■ What the task requires: The expected answer holds every line from the first line of the data below through the line containing "optB88-vdW predicts that", exactly as written, and no other line.

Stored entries

=-=-=

First-principles data

CHGNet 0.3.0 (machine-learned potential) gives Re2MoO9 (space group Cmmm) a minimum optical phonon frequency ω_min at the Γ point (imaginary modes negative) of -49.65 cm⁻¹.

optB88-vdW predicts that a 2D form of ordered Hf0.5Zr0.5Se2 (under an in-plane biaxial strain of +3%) has a minimum optical phonon frequency ω_min at the Γ point (imaginary modes negative) of 54.14 cm⁻¹.

PBEsol gives SnSi3 (space group Fmm2) a minimum optical phonon frequency ω_min at the Γ point (imaginary modes negative) of 86.48 cm⁻¹.

EAM (force field) gives CuAl (space group P-6m2) (-2.25% uniaxial strain along [0001], other dimensions held) a minimum optical phonon frequency ω_min at the Γ point (imaginary modes negative) of 160.1 cm⁻¹.

PBEsol predicts that PtInAl (space group F-43m) ((001)-plane biaxial strain: +2.4%) has a minimum optical phonon frequency ω_min at the Γ point (imaginary modes negative) of 153.4 cm⁻¹.

PET-OMat-S (machine-learned potential) predicts that CsZrCl3 (space group P63/mmc) has a minimum optical phonon frequency ω_min at the Γ point (imaginary modes negative) of -33.20 cm⁻¹.

PBEsol gives Ge3N4 (space group I-43d) a minimum optical phonon frequency ω_min at the Γ point (imaginary modes negative) of 138.8 cm⁻¹.

LDA gives antiperovskite Ca3SnO (+2.25% [001] uniaxial strain, lateral dimensions fixed) a minimum optical phonon frequency ω_min at the Γ point (imaginary modes negative) of 112.9 cm⁻¹.

PET-OMat-S (machine-learned potential) predicts that ordered Sn0.25Ge0.75 (space group P-3m1) ((0001)-plane biaxial strain: +1.6%) has a minimum optical phonon frequency ω_min at the Γ point (imaginary modes negative) of 29.56 cm⁻¹.

LDA gives a 2D form of MoS2 (uniaxial Δa/a_0 = +1%, with a the shortest lattice vector) a minimum optical phonon frequency ω_min at the Γ point (imaginary modes negative) of 288.2 cm⁻¹.

PET-MAD-S 1.6 (machine-learned potential) gives Li2MgSn (space group P63/mmc) a minimum optical phonon frequency ω_min at the Γ point (imaginary modes negative) of 22.62 cm⁻¹.

SevenNet-0 (machine-learned potential) gives WMnFe4 (space group P63mc) a minimum optical phonon frequency ω_min at the Γ point (imaginary modes negative) of 72.90 cm⁻¹.

rev-vdW-DF2 gives ordered CdSe0.5Te0.5 (space group P-4m2) a minimum optical phonon frequency ω_min at the Γ point (imaginary modes negative) of 39.73 cm⁻¹.

PBE+D3(BJ) gives ordered Ga0.5Al0.5P (space group P3m1) (ε_[11-20] = -3%, uniaxial) a minimum optical phonon frequency ω_min at the Γ point (imaginary modes negative) of 85.56 cm⁻¹, a mean electronic dielectric constant ε_∞ of 9.189 and a static refractive index n(0) averaged over directions of 3.031.

PET-MAD-S 1.6 (machine-learned potential) gives AgCuAl2 (space group P-6m2) (-1.5% biaxial strain in the (0001) plane) a minimum optical phonon frequency ω_min at the Γ point (imaginary modes negative) of 64.95 cm⁻¹.

revPBE gives AgPdAl2 (space group Fm-3m) (using the LiPdAl2 cell parameters) a minimum optical phonon frequency ω_min at the Γ point (imaginary modes negative) of 128.5 cm⁻¹.

PBEsol gives fluorite-type CoSi2 (space group Fm-3m) a minimum optical phonon frequency ω_min at the Γ point (imaginary modes negative) of 341.7 cm⁻¹.

PET-OMAD-S (machine-learned potential) gives Sn3Pb3Si2 (space group P3m1) a minimum optical phonon frequency ω_min at the Γ point (imaginary modes negative) of 15.85 cm⁻¹.

PET-OMat-S (machine-learned potential) gives AuZn4Al5 (space group Cm) a minimum optical phonon frequency ω_min at the Γ point (imaginary modes negative) of 50.48 cm⁻¹.

PET-OMat-S+D3(BJ) (machine-learned potential) gives Al5PAs4 (space group Cm) a minimum optical phonon frequency ω_min at the Γ point (imaginary modes negative) of 79.35 cm⁻¹.

PET-OMAD-S (machine-learned potential) gives AuGaNCl (space group R3m) a minimum optical phonon frequency ω_min at the Γ point (imaginary modes negative) of -83.76 cm⁻¹.

PET-OMAD-S (machine-learned potential) predicts that ordered Sn0.125Si0.875C (space group R3m) has a minimum optical phonon frequency ω_min at the Γ point (imaginary modes negative) of 72.75 cm⁻¹.

SevenNet-l3i5 (machine-learned potential) predicts that Hf4GeAlC2 (space group P-6m2) has a minimum optical phonon frequency ω_min at the Γ point (imaginary modes negative) of 45.19 cm⁻¹.

PET-OMAD-S (machine-learned potential) predicts that Cd5HgS5Se (space group P3m1) has a minimum optical phonon frequency ω_min at the Γ point (imaginary modes negative) of 19.94 cm⁻¹.

PBE predicts that ordered Zn0.5Hg0.5Te (space group R3m) ((0001)-plane biaxial strain: -1%) has a minimum optical phonon frequency ω_min at the Γ point (imaginary modes negative) of 27.63 cm⁻¹.

PET-OMAD-S (machine-learned potential) predicts that a 2D form of SnS2 has a minimum optical phonon frequency ω_min at the Γ point (imaginary modes negative) of 192.2 cm⁻¹.

PBEsol predicts that SrMg2CO (space group P3m1) (-2.4% biaxial strain parallel to (10-10), zero out-of-plane strain) has a minimum optical phonon frequency ω_min at the Γ point (imaginary modes negative) of 136.4 cm⁻¹.

EAM (force field) gives Ni2AgCu (space group Fm-3m) a minimum optical phonon frequency ω_min at the Γ point (imaginary modes negative) of 163.1 cm⁻¹.

PET-OMat-S (machine-learned potential) predicts that ordered Ru3Ge0.5Sn0.5 (space group R-3m) has a minimum optical phonon frequency ω_min at the Γ point (imaginary modes negative) of 71.09 cm⁻¹.

PBEsol+D3(BJ) predicts that Na2LiF3 (space group P-3m1) (+2% biaxial strain parallel to (0001), zero out-of-plane strain) has a minimum optical phonon frequency ω_min at the Γ point (imaginary modes negative) of 149.0 cm⁻¹.

PET-OMat-S (machine-learned potential) gives TiCuW2 (space group R3m) a minimum optical phonon frequency ω_min at the Γ point (imaginary modes negative) of -62.73 cm⁻¹.

PBE gives CLYC (Cs2LiYCl6) a minimum optical phonon frequency ω_min at the Γ point (imaginary modes negative) of 43.89 cm⁻¹.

=-=-=

■ Exercise result:
First-principles data

CHGNet 0.3.0 (machine-learned potential) gives Re2MoO9 (space group Cmmm) a minimum optical phonon frequency ω_min at the Γ point (imaginary modes negative) of -49.65 cm⁻¹.

optB88-vdW predicts that a 2D form of ordered Hf0.5Zr0.5Se2 (under an in-plane biaxial strain of +3%) has a minimum optical phonon frequency ω_min at the Γ point (imaginary modes negative) of 54.14 cm⁻¹.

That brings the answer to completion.